◆ **The task**
Write out exactly the first lines of the listing, ending on the line that contains "When KNaTi2Co2O8 in".

● ● ● ● ●

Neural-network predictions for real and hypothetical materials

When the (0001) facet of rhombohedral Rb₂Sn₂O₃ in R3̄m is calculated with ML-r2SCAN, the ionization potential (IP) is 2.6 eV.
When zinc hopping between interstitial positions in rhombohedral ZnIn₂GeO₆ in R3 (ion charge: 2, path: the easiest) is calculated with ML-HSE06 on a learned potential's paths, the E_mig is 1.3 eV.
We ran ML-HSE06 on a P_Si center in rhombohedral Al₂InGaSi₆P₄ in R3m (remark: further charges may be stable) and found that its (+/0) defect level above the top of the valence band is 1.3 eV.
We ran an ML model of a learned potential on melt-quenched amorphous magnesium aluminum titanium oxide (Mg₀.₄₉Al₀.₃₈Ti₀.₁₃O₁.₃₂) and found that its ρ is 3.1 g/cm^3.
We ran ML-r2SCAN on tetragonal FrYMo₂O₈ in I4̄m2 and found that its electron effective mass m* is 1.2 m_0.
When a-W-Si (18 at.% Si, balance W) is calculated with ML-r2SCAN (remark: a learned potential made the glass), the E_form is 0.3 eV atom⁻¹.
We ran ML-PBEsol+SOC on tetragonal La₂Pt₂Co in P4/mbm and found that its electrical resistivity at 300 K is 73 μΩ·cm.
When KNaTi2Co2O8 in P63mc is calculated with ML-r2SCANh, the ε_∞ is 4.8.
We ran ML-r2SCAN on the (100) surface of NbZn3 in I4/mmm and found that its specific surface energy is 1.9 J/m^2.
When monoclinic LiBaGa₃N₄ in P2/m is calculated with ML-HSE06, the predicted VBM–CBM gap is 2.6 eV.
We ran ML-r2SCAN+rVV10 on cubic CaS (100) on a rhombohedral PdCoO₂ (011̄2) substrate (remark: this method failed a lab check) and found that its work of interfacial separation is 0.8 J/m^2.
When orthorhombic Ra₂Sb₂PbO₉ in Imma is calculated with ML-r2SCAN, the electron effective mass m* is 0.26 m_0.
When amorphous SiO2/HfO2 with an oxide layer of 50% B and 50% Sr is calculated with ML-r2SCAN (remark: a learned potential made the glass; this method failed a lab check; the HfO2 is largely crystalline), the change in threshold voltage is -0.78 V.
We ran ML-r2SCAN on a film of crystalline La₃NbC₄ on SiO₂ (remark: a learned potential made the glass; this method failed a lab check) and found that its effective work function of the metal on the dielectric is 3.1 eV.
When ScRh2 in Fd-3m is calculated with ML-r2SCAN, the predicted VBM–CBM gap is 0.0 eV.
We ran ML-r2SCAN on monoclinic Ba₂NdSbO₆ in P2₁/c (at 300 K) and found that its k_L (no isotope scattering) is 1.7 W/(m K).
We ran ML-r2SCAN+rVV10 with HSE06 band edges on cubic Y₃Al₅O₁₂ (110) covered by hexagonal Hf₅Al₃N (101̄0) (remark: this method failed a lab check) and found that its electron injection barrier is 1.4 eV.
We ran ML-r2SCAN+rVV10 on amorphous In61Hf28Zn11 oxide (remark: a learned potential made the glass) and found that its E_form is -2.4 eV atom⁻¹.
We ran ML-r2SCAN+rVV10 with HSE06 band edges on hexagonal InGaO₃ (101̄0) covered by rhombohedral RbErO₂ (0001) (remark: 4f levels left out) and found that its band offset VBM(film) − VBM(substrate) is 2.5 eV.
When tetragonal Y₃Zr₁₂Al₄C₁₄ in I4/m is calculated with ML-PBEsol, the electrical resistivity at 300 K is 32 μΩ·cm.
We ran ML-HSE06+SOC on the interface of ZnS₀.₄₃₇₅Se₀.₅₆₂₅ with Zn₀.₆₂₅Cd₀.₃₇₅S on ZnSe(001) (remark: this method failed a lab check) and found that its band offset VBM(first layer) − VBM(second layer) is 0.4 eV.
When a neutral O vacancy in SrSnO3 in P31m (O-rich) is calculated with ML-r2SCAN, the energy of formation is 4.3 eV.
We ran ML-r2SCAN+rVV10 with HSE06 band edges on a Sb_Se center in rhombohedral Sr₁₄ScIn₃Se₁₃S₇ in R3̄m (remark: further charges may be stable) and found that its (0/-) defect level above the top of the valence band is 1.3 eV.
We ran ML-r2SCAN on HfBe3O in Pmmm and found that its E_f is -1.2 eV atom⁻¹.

● ● ● ● ●

◆ **Written response**
Neural-network predictions for real and hypothetical materials

When the (0001) facet of rhombohedral Rb₂Sn₂O₃ in R3̄m is calculated with ML-r2SCAN, the ionization potential (IP) is 2.6 eV.
When zinc hopping between interstitial positions in rhombohedral ZnIn₂GeO₆ in R3 (ion charge: 2, path: the easiest) is calculated with ML-HSE06 on a learned potential's paths, the E_mig is 1.3 eV.
We ran ML-HSE06 on a P_Si center in rhombohedral Al₂InGaSi₆P₄ in R3m (remark: further charges may be stable) and found that its (+/0) defect level above the top of the valence band is 1.3 eV.
We ran an ML model of a learned potential on melt-quenched amorphous magnesium aluminum titanium oxide (Mg₀.₄₉Al₀.₃₈Ti₀.₁₃O₁.₃₂) and found that its ρ is 3.1 g/cm^3.
We ran ML-r2SCAN on tetragonal FrYMo₂O₈ in I4̄m2 and found that its electron effective mass m* is 1.2 m_0.
When a-W-Si (18 at.% Si, balance W) is calculated with ML-r2SCAN (remark: a learned potential made the glass), the E_form is 0.3 eV atom⁻¹.
We ran ML-PBEsol+SOC on tetragonal La₂Pt₂Co in P4/mbm and found that its electrical resistivity at 300 K is 73 μΩ·cm.
When KNaTi2Co2O8 in P63mc is calculated with ML-r2SCANh, the ε_∞ is 4.8.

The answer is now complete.